▶ **WHAT THE TASK REQUIRES**
Below this line is the material. Write out only its lines from the one containing "neodymium scandium oxide Nd3Sc5O12, 550" through the one containing "LaMn6Sn6 intermetallic, 290", both kept, exactly.

▶ **INPUT DATA**
____

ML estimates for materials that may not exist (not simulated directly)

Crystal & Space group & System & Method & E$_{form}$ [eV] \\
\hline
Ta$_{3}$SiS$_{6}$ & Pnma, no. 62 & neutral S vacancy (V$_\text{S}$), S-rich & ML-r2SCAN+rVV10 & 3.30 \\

____

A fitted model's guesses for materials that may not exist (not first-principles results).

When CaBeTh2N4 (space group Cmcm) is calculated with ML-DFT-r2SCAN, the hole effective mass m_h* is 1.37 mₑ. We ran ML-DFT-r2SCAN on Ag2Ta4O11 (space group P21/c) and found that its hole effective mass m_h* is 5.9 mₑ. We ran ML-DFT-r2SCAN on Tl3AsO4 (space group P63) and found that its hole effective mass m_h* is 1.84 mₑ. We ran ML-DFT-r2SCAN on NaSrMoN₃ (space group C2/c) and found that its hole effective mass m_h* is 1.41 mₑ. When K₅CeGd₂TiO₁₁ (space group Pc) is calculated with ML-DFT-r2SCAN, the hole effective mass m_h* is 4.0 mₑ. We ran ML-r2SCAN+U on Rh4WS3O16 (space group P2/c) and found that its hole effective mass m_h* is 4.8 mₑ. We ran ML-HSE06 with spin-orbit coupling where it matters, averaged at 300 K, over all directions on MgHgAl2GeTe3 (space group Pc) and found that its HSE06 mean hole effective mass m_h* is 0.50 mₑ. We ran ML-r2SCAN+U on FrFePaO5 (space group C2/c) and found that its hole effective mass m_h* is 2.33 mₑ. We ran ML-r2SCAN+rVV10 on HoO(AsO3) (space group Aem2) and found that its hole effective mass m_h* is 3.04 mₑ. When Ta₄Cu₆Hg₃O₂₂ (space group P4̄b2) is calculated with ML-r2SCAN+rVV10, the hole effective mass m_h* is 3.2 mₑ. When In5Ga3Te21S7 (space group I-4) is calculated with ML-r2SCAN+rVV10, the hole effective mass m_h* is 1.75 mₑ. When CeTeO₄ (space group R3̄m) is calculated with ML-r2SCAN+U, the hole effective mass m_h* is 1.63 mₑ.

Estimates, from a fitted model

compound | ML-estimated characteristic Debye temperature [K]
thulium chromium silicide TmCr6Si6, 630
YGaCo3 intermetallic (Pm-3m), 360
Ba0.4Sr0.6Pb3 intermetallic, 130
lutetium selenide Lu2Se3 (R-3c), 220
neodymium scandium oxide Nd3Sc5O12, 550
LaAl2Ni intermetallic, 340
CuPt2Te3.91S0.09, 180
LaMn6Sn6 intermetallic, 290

____

▶ **SOLUTION TO THIS PROBLEM**
neodymium scandium oxide Nd3Sc5O12, 550
LaAl2Ni intermetallic, 340
CuPt2Te3.91S0.09, 180
LaMn6Sn6 intermetallic, 290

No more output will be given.